» **What you need to do**
Only the lines from the start of the entries through the line with "A: The surface energy is 0.3 J/m2." are wanted; please output them exactly.

» **Recorded data**
----
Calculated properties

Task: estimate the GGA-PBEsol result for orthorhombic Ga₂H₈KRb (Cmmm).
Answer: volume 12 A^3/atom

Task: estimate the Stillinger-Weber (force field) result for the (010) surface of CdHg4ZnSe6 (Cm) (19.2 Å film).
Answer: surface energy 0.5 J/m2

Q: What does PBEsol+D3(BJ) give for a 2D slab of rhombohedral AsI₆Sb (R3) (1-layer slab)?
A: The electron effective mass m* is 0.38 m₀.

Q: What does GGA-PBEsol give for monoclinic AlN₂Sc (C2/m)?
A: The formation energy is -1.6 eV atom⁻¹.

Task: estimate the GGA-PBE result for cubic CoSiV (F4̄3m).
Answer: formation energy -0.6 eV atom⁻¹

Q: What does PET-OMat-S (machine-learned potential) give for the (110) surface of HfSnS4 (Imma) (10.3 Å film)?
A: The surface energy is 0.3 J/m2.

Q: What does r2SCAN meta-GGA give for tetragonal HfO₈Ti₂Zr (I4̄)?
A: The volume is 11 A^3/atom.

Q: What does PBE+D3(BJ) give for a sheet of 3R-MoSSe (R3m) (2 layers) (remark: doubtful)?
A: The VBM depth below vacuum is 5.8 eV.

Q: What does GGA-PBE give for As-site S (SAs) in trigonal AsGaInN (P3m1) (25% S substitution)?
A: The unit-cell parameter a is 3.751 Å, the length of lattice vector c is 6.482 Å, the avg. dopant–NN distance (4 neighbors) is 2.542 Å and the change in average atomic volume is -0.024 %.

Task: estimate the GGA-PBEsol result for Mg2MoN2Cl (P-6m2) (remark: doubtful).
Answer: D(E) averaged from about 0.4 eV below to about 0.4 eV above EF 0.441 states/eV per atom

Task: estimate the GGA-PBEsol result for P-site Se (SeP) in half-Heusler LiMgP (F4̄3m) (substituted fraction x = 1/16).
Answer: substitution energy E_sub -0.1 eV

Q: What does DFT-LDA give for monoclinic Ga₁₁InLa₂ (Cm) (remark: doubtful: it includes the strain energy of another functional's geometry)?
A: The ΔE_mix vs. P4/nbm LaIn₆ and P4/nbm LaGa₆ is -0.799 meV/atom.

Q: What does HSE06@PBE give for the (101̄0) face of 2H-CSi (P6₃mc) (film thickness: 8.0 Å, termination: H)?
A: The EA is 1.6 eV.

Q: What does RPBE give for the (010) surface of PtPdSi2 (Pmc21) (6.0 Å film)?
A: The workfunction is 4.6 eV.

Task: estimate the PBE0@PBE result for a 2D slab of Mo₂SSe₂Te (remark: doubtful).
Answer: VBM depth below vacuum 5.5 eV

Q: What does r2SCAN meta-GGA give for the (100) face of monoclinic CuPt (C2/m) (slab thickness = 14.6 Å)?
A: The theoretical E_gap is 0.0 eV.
----
» **Answer space**
Calculated properties

Task: estimate the GGA-PBEsol result for orthorhombic Ga₂H₈KRb (Cmmm).
Answer: volume 12 A^3/atom

Task: estimate the Stillinger-Weber (force field) result for the (010) surface of CdHg4ZnSe6 (Cm) (19.2 Å film).
Answer: surface energy 0.5 J/m2

Q: What does PBEsol+D3(BJ) give for a 2D slab of rhombohedral AsI₆Sb (R3) (1-layer slab)?
A: The electron effective mass m* is 0.38 m₀.

Q: What does GGA-PBEsol give for monoclinic AlN₂Sc (C2/m)?
A: The formation energy is -1.6 eV atom⁻¹.

Task: estimate the GGA-PBE result for cubic CoSiV (F4̄3m).
Answer: formation energy -0.6 eV atom⁻¹

Q: What does PET-OMat-S (machine-learned potential) give for the (110) surface of HfSnS4 (Imma) (10.3 Å film)?
A: The surface energy is 0.3 J/m2.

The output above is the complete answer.